(WORK INSTRUCTION):
Provide again, from the entries below, every line from the one containing "- Nb2O7Sn2 (P21, No." through the one containing "- SrGe0.75Zr0.25O3/calcium metagermanate", exactly as written, and no other line.

*** Opening THE DATA ***

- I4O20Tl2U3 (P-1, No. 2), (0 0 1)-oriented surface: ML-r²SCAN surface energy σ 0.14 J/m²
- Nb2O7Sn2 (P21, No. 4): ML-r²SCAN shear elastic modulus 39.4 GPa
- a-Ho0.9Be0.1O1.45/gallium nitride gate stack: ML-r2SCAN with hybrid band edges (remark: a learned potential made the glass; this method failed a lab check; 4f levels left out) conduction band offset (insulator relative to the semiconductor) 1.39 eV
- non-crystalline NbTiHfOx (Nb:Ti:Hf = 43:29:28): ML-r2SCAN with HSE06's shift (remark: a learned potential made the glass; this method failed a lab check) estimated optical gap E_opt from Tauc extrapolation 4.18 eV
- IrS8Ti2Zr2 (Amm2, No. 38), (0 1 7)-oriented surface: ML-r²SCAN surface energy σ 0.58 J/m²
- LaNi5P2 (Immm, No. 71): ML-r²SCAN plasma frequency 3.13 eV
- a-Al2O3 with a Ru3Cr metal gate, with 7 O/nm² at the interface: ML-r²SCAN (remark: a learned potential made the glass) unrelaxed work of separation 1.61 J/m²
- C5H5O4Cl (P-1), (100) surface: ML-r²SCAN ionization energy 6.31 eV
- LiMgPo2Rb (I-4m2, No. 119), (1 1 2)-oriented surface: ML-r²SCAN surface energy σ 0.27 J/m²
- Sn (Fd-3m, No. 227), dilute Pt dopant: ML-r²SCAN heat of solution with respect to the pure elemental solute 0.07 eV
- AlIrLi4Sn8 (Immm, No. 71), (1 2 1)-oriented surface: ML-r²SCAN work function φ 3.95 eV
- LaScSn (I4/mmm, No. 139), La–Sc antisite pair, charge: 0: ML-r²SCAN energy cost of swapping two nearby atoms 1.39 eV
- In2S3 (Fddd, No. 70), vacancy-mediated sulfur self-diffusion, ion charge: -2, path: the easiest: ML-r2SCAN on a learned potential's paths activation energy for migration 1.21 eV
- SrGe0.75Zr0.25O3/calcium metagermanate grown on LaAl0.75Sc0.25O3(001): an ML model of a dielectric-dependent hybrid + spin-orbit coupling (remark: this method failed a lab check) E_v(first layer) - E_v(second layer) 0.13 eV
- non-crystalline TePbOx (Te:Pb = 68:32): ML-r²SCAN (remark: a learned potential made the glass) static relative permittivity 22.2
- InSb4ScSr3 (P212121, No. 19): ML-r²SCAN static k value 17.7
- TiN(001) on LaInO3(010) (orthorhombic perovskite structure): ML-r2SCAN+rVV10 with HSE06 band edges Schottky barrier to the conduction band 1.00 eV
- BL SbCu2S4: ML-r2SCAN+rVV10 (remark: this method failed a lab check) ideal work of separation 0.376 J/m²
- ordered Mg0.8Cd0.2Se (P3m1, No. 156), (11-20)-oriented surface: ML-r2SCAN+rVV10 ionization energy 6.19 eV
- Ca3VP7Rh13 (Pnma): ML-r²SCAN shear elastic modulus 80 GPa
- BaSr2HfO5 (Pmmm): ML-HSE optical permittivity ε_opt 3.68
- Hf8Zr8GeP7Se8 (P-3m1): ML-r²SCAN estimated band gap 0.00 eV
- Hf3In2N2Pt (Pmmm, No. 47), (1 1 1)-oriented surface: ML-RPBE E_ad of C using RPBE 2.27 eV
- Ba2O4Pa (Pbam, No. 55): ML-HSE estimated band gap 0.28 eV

*** Closing THE DATA ***

(SOLVED PROBLEM):
- Nb2O7Sn2 (P21, No. 4): ML-r²SCAN shear elastic modulus 39.4 GPa
- a-Ho0.9Be0.1O1.45/gallium nitride gate stack: ML-r2SCAN with hybrid band edges (remark: a learned potential made the glass; this method failed a lab check; 4f levels left out) conduction band offset (insulator relative to the semiconductor) 1.39 eV
- non-crystalline NbTiHfOx (Nb:Ti:Hf = 43:29:28): ML-r2SCAN with HSE06's shift (remark: a learned potential made the glass; this method failed a lab check) estimated optical gap E_opt from Tauc extrapolation 4.18 eV
- IrS8Ti2Zr2 (Amm2, No. 38), (0 1 7)-oriented surface: ML-r²SCAN surface energy σ 0.58 J/m²
- LaNi5P2 (Immm, No. 71): ML-r²SCAN plasma frequency 3.13 eV
- a-Al2O3 with a Ru3Cr metal gate, with 7 O/nm² at the interface: ML-r²SCAN (remark: a learned potential made the glass) unrelaxed work of separation 1.61 J/m²
- C5H5O4Cl (P-1), (100) surface: ML-r²SCAN ionization energy 6.31 eV
- LiMgPo2Rb (I-4m2, No. 119), (1 1 2)-oriented surface: ML-r²SCAN surface energy σ 0.27 J/m²
- Sn (Fd-3m, No. 227), dilute Pt dopant: ML-r²SCAN heat of solution with respect to the pure elemental solute 0.07 eV
- AlIrLi4Sn8 (Immm, No. 71), (1 2 1)-oriented surface: ML-r²SCAN work function φ 3.95 eV
- LaScSn (I4/mmm, No. 139), La–Sc antisite pair, charge: 0: ML-r²SCAN energy cost of swapping two nearby atoms 1.39 eV
- In2S3 (Fddd, No. 70), vacancy-mediated sulfur self-diffusion, ion charge: -2, path: the easiest: ML-r2SCAN on a learned potential's paths activation energy for migration 1.21 eV
- SrGe0.75Zr0.25O3/calcium metagermanate grown on LaAl0.75Sc0.25O3(001): an ML model of a dielectric-dependent hybrid + spin-orbit coupling (remark: this method failed a lab check) E_v(first layer) - E_v(second layer) 0.13 eV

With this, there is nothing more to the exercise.